■ **PROBLEM DESCRIPTION**
Read the listing below and copy out every line that holds "substituting".

■ **DATA SUPPLIED**

Relaxed structures: AlP

In AlP, one P atom in 18 was replaced by Sn, Sb or Te. All runs used one cell of 36 atoms, in which the atoms and the lattice relaxed.

Sn substituting for P in AlP (P63/mmc), 1 in 18, relaxed in r2SCAN (VASP):
{"group": "R3m", "cell": {"a": 10.829, "c": 17.393}, "sites": [["Al", "9b", 0.0874, 0.5437, 0.7253], ["Al", "9b", 0.0893, 0.5446, 0.5502], ["Al", "9b", 0.108, 0.554, 0.2234], ["Al", "9b", 0.1094, 0.2188, 0.7215], ["Al", "9b", 0.1099, 0.2198, 0.2232], ["Al", "9b", 0.111, 0.5555, 0.0565], ["P", "3a", 0, 0, 0.3068], ["P", "3a", 0, 0, 0.6391], ["P", "9b", 0.2167, 0.1083, 0.1349], ["P", "9b", 0.2182, 0.1091, 0.4764], ["P", "9b", 0.2212, 0.4423, 0.4719], ["P", "18c", 0.0003, 0.3317, 0.3058], ["Sn", "3a", 0, 0, 0.9694]]}

Sn substituting for P in AlP (P63/mmc), 1 in 18, relaxed in PBEsol (VASP):
{"group": "R3m", "cell": {"a": 10.773, "c": 17.51}, "sites": [["Al", "9b", 0.0863, 0.5432, 0.7259], ["Al", "9b", 0.0883, 0.5442, 0.5492], ["Al", "9b", 0.1073, 0.5537, 0.2238], ["Al", "9b", 0.1094, 0.2188, 0.7214], ["Al", "9b", 0.1096, 0.2192, 0.2231], ["Al", "9b", 0.1111, 0.5555, 0.057], ["P", "3a", 0, 0, 0.3071], ["P", "3a", 0, 0, 0.6389], ["P", "9b", 0.2154, 0.1077, 0.1338], ["P", "9b", 0.2176, 0.1088, 0.4772], ["P", "9b", 0.2213, 0.4426, 0.4721], ["P", "18c", 0.0018, 0.3346, 0.9724], ["Sn", "3a", 0, 0, 0.9693]]}

Sb substituting for P in AlP (P63/mmc), 1 in 18, relaxed in r2SCAN (VASP):
{"group": "R3m", "cell": {"a": 10.868, "c": 17.247}, "sites": [["Al", "9b", 0.0908, 0.5454, 0.7243], ["Al", "9b", 0.0918, 0.5459, 0.5521], ["Al", "9b", 0.1084, 0.5542, 0.2232], ["Al", "9b", 0.11, 0.555, 0.0559], ["Al", "9b", 0.11, 0.2201, 0.722], ["Al", "9b", 0.1105, 0.221, 0.2232], ["P", "3a", 0, 0, 0.3064], ["P", "3a", 0, 0, 0.6393], ["P", "9b", 0.2187, 0.1094, 0.4755], ["P", "9b", 0.2188, 0.1094, 0.136], ["P", "9b", 0.2211, 0.4421, 0.4713], ["P", "18c", 0.0011, 0.3315, 0.3056], ["Sb", "3a", 0, 0, 0.9702]]}

Sb substituting for P in AlP (P63/mmc), 1 in 18, relaxed in PBEsol (VASP):
{"group": "R3m", "cell": {"a": 10.795, "c": 17.417}, "sites": [["Al", "9b", 0.0901, 0.5451, 0.725], ["Al", "9b", 0.0911, 0.5455, 0.551], ["Al", "9b", 0.1077, 0.5538, 0.2236], ["Al", "9b", 0.1101, 0.2202, 0.7217], ["Al", "9b", 0.1102, 0.2203, 0.223], ["Al", "9b", 0.1102, 0.5551, 0.0563], ["P", "3a", 0, 0, 0.3066], ["P", "3a", 0, 0, 0.6392], ["P", "9b", 0.2175, 0.1088, 0.1352], ["P", "9b", 0.2181, 0.109, 0.4762], ["P", "9b", 0.2213, 0.4426, 0.4715], ["P", "18c", 0.0005, 0.3314, 0.3056], ["Sb", "3a", 0, 0, 0.9699]]}

Te substituting for P in AlP (P63/mmc), 1 in 18, relaxed in r2SCAN (VASP):
{"group": "R3m", "cell": {"a": 10.841, "c": 17.349}, "sites": [["Al", "9b", 0.0895, 0.5447, 0.7265], ["Al", "9b", 0.0901, 0.545, 0.5497], ["Al", "9b", 0.1079, 0.5539, 0.2233], ["Al", "9b", 0.1097, 0.5549, 0.0564], ["Al", "9b", 0.1102, 0.2204, 0.7208], ["Al", "9b", 0.1102, 0.2204, 0.2242], ["P", "3a", 0, 0, 0.307], ["P", "3a", 0, 0, 0.6394], ["P", "9b", 0.2174, 0.1087, 0.1351], ["P", "9b", 0.2181, 0.109, 0.4765], ["P", "9b", 0.2212, 0.4424, 0.4712], ["P", "18c", 0.0031, 0.3354, 0.9721], ["Te", "3a", 0, 0, 0.9696]]}

Te substituting for P in AlP (P63/mmc), 1 in 18, relaxed in PBEsol (VASP):
{"group": "R3m", "cell": {"a": 10.808, "c": 17.386}, "sites": [["Al", "9b", 0.0889, 0.5445, 0.7261], ["Al", "9b", 0.0898, 0.5449, 0.5497], ["Al", "9b", 0.1074, 0.5537, 0.2236], ["Al", "9b", 0.1099, 0.555, 0.0566], ["Al", "9b", 0.11, 0.2201, 0.2239], ["Al", "9b", 0.1102, 0.2204, 0.7209], ["P", "3a", 0, 0, 0.3072], ["P", "3a", 0, 0, 0.6392], ["P", "9b", 0.2166, 0.1083, 0.1344], ["P", "9b", 0.2177, 0.1089, 0.4769], ["P", "9b", 0.2215, 0.443, 0.4715], ["P", "18c", 0.0029, 0.3356, 0.9721], ["Te", "3a", 0, 0, 0.9696]]}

■ **RESPONSE AREA**
Sn substituting for P in AlP (P63/mmc), 1 in 18, relaxed in r2SCAN (VASP):
Sn substituting for P in AlP (P63/mmc), 1 in 18, relaxed in PBEsol (VASP):
Sb substituting for P in AlP (P63/mmc), 1 in 18, relaxed in r2SCAN (VASP):
Sb substituting for P in AlP (P63/mmc), 1 in 18, relaxed in PBEsol (VASP):
Te substituting for P in AlP (P63/mmc), 1 in 18, relaxed in r2SCAN (VASP):
Te substituting for P in AlP (P63/mmc), 1 in 18, relaxed in PBEsol (VASP):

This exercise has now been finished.